Your instructions:
Write out every record in full, keeping each character exactly as it is.

(Dataset entries)
Learned estimates of DFT results.

[ML-r2SCAN+rVV10] amorphous Si51Al38Sr11 oxynitride with 50% N (remark: a learned potential made the glass): density = 3.15 g/cm³
[ML-r²SCAN] Re in P6_3/mmc, #194, Ir at infinite dilution: heat of solution from its element = -0.68 eV
[ML-r2SCAN, averaged at 300 K, over all directions] RhAg16In8Al7Se16S16 in P1, #1: mean hole mass = 2.29 mₑ
[ML-HSE] MnGeO3 in I41/a: predicted band gap = 2.82 eV
[ML-r2SCAN+U] GeFe2O6 in P4_2/m, #84: formation energy = -1.44 eV/atom
[ML-r2SCAN+rVV10] Cs4BrClF2 in P2/m, #10, (100)-oriented surface: ionization potential = 5.55 eV
[ML-r2SCAN+rVV10 with HSE06 band edges] α-GaF3(10-14)/rhombohedral RbDyO2(0001) (remark: 4f levels left out): valence offset (film less substrate) = -6.27 eV
[ML-r2SCAN+rVV10] amorphous Al0.77Bi0.23O1.5 (remark: a learned potential made the glass): formation energy = -2.79 eV/atom
[ML-r2SCAN+rVV10] YMoO4 in P-1: static dielectric constant = 17.4
[ML-r²SCAN] SrPd2ZrS4 in I222: predicted band gap = 0.03 eV
[ML-r²SCAN] Hf2Sc3Si3Ge in P6/mmm, #191: plasma frequency = 2.85 eV
[ML-r²SCAN] GaTi4Ge2AsO16 in Pmma, #51: bulk modulus = 237 GPa
[ML-r2SCAN+rVV10] C28H28Cu2I2N6O2 in P-1, #2: predicted band gap = 1.38 eV
[ML-r²SCAN] PtBi in P6_3/mmc, #194, Bi–Pt exchange defect, charge: 0: energy to exchange two nearby atoms = 2.97 eV
[ML-r²SCAN] La2Pd3ZnSi4 in P-4m2, #115: shear modulus = 56 GPa
[ML-r2SCAN with HSE06 band edges] ordered Mg0.5Cd0.5SnP2 in I-4, #82, Mn on the Sn site (Mn_Sn) (remark: further charges may be stable): transition level above valence band (0/-1) = 0.68 eV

At ambient conditions the ML-estimated stiffness coefficient C33 of ZnC6 is 98 GPa.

Approximate values from a learned model for possibly hypothetical materials (not simulated directly):

Calculations on amorphous Mg65Mo16Hf15Si4 oxide with ML-r²SCAN+rVV10 (remark: a learned potential made the glass) yield a Young's modulus of 115 GPa.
Learned estimates of DFT results for possibly hypothetical materials.

tetragonal ZnSnAs2(110) with a hexagonal BeO(11-20) overlayer by ML-r2SCAN+rVV10 with HSE06 band edges => valence band offset ΔE_v (positive if lower in the substrate) -3.78 eV
trigonal SiO2(10-11) with a zircon-type TaBO4(110) overlayer, coincidence cell 2 by ML-r2SCAN+rVV10 with HSE06 band edges => valence band offset ΔE_v (positive if lower in the substrate) -0.11 eV
tetragonal AcOCl(001) with a wurtzite-stannite Cu2ZnSiS4(010) overlayer by ML-r2SCAN+rVV10 with HSE06 band edges => valence band offset ΔE_v (positive if lower in the substrate) 1.92 eV
Fm-3m K2Se(110) on Pna21 ZnGeN2(010) by ML-r2SCAN+rVV10 with HSE06 band edges => valence band offset ΔE_v (positive if lower in the substrate) 0.33 eV
orthorhombic Al2TiO5(010) with a rhombohedral ZnSnF6(01-12) overlayer by ML-r2SCAN+rVV10 with HSE06 band edges => valence band offset ΔE_v (positive if lower in the substrate) -2.05 eV
cubic Ar(100) with an InSe(0001) (P63/mmc) overlayer by ML-r2SCAN+rVV10 with HSE06 band edges => valence band offset ΔE_v (positive if lower in the substrate) 5.37 eV
rock-salt KF(100) with a rhombohedral La4Ti3O12(10-14) overlayer by ML-r2SCAN+rVV10 with HSE06 band edges => valence band offset ΔE_v (positive if lower in the substrate) 3.09 eV
trigonal CaCd2Sb2(0001) with a rhombohedral GeTe(11-20) overlayer by ML-r2SCAN+rVV10 with HSE06 band edges => valence band offset ΔE_v (positive if lower in the substrate) -0.35 eV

Solution to the exercise:
Learned estimates of DFT results.

[ML-r2SCAN+rVV10] amorphous Si51Al38Sr11 oxynitride with 50% N (remark: a learned potential made the glass): density = 3.15 g/cm³
[ML-r²SCAN] Re in P6_3/mmc, #194, Ir at infinite dilution: heat of solution from its element = -0.68 eV
[ML-r2SCAN, averaged at 300 K, over all directions] RhAg16In8Al7Se16S16 in P1, #1: mean hole mass = 2.29 mₑ
[ML-HSE] MnGeO3 in I41/a: predicted band gap = 2.82 eV
[ML-r2SCAN+U] GeFe2O6 in P4_2/m, #84: formation energy = -1.44 eV/atom
[ML-r2SCAN+rVV10] Cs4BrClF2 in P2/m, #10, (100)-oriented surface: ionization potential = 5.55 eV
[ML-r2SCAN+rVV10 with HSE06 band edges] α-GaF3(10-14)/rhombohedral RbDyO2(0001) (remark: 4f levels left out): valence offset (film less substrate) = -6.27 eV
[ML-r2SCAN+rVV10] amorphous Al0.77Bi0.23O1.5 (remark: a learned potential made the glass): formation energy = -2.79 eV/atom
[ML-r2SCAN+rVV10] YMoO4 in P-1: static dielectric constant = 17.4
[ML-r²SCAN] SrPd2ZrS4 in I222: predicted band gap = 0.03 eV
[ML-r²SCAN] Hf2Sc3Si3Ge in P6/mmm, #191: plasma frequency = 2.85 eV
[ML-r²SCAN] GaTi4Ge2AsO16 in Pmma, #51: bulk modulus = 237 GPa
[ML-r2SCAN+rVV10] C28H28Cu2I2N6O2 in P-1, #2: predicted band gap = 1.38 eV
[ML-r²SCAN] PtBi in P6_3/mmc, #194, Bi–Pt exchange defect, charge: 0: energy to exchange two nearby atoms = 2.97 eV
[ML-r²SCAN] La2Pd3ZnSi4 in P-4m2, #115: shear modulus = 56 GPa
[ML-r2SCAN with HSE06 band edges] ordered Mg0.5Cd0.5SnP2 in I-4, #82, Mn on the Sn site (Mn_Sn) (remark: further charges may be stable): transition level above valence band (0/-1) = 0.68 eV

At ambient conditions the ML-estimated stiffness coefficient C33 of ZnC6 is 98 GPa.

Approximate values from a learned model for possibly hypothetical materials (not simulated directly):

Calculations on amorphous Mg65Mo16Hf15Si4 oxide with ML-r²SCAN+rVV10 (remark: a learned potential made the glass) yield a Young's modulus of 115 GPa.
Learned estimates of DFT results for possibly hypothetical materials.

tetragonal ZnSnAs2(110) with a hexagonal BeO(11-20) overlayer by ML-r2SCAN+rVV10 with HSE06 band edges => valence band offset ΔE_v (positive if lower in the substrate) -3.78 eV
trigonal SiO2(10-11) with a zircon-type TaBO4(110) overlayer, coincidence cell 2 by ML-r2SCAN+rVV10 with HSE06 band edges => valence band offset ΔE_v (positive if lower in the substrate) -0.11 eV
tetragonal AcOCl(001) with a wurtzite-stannite Cu2ZnSiS4(010) overlayer by ML-r2SCAN+rVV10 with HSE06 band edges => valence band offset ΔE_v (positive if lower in the substrate) 1.92 eV
Fm-3m K2Se(110) on Pna21 ZnGeN2(010) by ML-r2SCAN+rVV10 with HSE06 band edges => valence band offset ΔE_v (positive if lower in the substrate) 0.33 eV
orthorhombic Al2TiO5(010) with a rhombohedral ZnSnF6(01-12) overlayer by ML-r2SCAN+rVV10 with HSE06 band edges => valence band offset ΔE_v (positive if lower in the substrate) -2.05 eV
cubic Ar(100) with an InSe(0001) (P63/mmc) overlayer by ML-r2SCAN+rVV10 with HSE06 band edges => valence band offset ΔE_v (positive if lower in the substrate) 5.37 eV
rock-salt KF(100) with a rhombohedral La4Ti3O12(10-14) overlayer by ML-r2SCAN+rVV10 with HSE06 band edges => valence band offset ΔE_v (positive if lower in the substrate) 3.09 eV
trigonal CaCd2Sb2(0001) with a rhombohedral GeTe(11-20) overlayer by ML-r2SCAN+rVV10 with HSE06 band edges => valence band offset ΔE_v (positive if lower in the substrate) -0.35 eV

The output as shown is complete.